EXERCISE PROMPT -> In the records below, find the line containing "- tetragonal MnFe2S4" and the line containing "- monoclinic MgZn4VO6"; please repeat exactly the lines from one to the other, both included, and nothing more.

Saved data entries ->
______

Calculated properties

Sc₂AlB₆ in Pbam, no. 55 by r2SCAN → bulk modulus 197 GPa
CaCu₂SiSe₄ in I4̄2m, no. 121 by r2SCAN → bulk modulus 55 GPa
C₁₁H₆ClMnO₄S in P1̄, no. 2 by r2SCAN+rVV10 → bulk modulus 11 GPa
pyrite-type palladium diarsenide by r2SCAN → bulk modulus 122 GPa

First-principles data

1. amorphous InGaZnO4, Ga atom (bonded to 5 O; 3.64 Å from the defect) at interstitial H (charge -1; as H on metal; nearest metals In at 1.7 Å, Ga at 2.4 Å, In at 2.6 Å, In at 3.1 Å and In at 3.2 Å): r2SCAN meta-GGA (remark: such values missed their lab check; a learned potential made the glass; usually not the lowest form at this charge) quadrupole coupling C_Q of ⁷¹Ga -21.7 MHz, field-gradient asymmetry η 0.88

______

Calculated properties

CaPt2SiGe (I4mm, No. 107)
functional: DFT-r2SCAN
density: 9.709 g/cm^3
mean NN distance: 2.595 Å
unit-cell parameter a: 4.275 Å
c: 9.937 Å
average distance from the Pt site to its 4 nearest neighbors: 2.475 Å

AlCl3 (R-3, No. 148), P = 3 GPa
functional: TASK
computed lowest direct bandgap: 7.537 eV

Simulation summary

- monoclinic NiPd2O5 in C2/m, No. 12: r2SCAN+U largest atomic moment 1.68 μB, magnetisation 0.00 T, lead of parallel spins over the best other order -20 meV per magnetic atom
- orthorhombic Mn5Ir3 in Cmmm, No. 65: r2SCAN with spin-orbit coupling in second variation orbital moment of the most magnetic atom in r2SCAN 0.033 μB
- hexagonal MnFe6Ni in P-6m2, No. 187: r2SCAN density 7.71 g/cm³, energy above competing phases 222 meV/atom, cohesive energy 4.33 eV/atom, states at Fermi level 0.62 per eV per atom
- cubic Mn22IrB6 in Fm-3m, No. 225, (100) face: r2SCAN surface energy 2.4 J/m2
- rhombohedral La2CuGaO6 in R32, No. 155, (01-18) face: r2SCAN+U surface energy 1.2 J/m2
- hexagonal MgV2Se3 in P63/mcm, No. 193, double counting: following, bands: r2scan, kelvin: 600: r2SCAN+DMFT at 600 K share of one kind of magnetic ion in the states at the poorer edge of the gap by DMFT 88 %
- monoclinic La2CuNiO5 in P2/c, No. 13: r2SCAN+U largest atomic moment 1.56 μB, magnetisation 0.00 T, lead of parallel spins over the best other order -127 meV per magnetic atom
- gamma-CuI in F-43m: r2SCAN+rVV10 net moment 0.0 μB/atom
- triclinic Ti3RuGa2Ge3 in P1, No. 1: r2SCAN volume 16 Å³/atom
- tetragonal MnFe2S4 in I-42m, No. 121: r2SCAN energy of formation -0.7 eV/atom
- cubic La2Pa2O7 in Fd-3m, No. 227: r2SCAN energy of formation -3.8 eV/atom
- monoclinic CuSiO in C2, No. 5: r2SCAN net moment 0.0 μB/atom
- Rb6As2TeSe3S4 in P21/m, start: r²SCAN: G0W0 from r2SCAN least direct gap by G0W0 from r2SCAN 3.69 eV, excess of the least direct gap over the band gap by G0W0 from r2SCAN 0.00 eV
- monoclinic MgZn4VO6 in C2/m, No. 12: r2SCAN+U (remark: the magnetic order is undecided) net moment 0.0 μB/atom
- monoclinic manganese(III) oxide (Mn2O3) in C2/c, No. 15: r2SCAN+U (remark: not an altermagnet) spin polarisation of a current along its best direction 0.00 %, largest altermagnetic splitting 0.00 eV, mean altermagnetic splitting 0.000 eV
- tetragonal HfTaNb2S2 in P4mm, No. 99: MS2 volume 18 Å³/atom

______

WRITTEN SOLUTION ->
- tetragonal MnFe2S4 in I-42m, No. 121: r2SCAN energy of formation -0.7 eV/atom
- cubic La2Pa2O7 in Fd-3m, No. 227: r2SCAN energy of formation -3.8 eV/atom
- monoclinic CuSiO in C2, No. 5: r2SCAN net moment 0.0 μB/atom
- Rb6As2TeSe3S4 in P21/m, start: r²SCAN: G0W0 from r2SCAN least direct gap by G0W0 from r2SCAN 3.69 eV, excess of the least direct gap over the band gap by G0W0 from r2SCAN 0.00 eV
- monoclinic MgZn4VO6 in C2/m, No. 12: r2SCAN+U (remark: the magnetic order is undecided) net moment 0.0 μB/atom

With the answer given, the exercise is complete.